● **Exercise brief**: Set down a precise copy of the whole listing.

● **Source data**:
↓↓↓
Calculated properties

Calculations on the S_O defect in Fr₂VOF₅ (I4mm, tetragonal) (sublattice concentration 1/4) with r²SCAN yield a lattice parameter a of 6.554 Å, a unit-cell edge length c of 9.243 Å, a ⟨dNN⟩ at the dopant site of 2.096 Å and a per-atom volume change ΔV/V0 of 2.605 %.
Calculations on the Pb_S⁰ defect (next to 6 Pb) in BaPb₂S₃ (P3̄m1, trigonal) (24 atoms per supercell) with r²SCAN (remark: doubtful) yield a largest single-site spin moment (m_max) of 0.571 μB.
↑↑↑
● **Exercise solution**:
Calculated properties

Calculations on the S_O defect in Fr₂VOF₅ (I4mm, tetragonal) (sublattice concentration 1/4) with r²SCAN yield a lattice parameter a of 6.554 Å, a unit-cell edge length c of 9.243 Å, a ⟨dNN⟩ at the dopant site of 2.096 Å and a per-atom volume change ΔV/V0 of 2.605 %.
Calculations on the Pb_S⁰ defect (next to 6 Pb) in BaPb₂S₃ (P3̄m1, trigonal) (24 atoms per supercell) with r²SCAN (remark: doubtful) yield a largest single-site spin moment (m_max) of 0.571 μB.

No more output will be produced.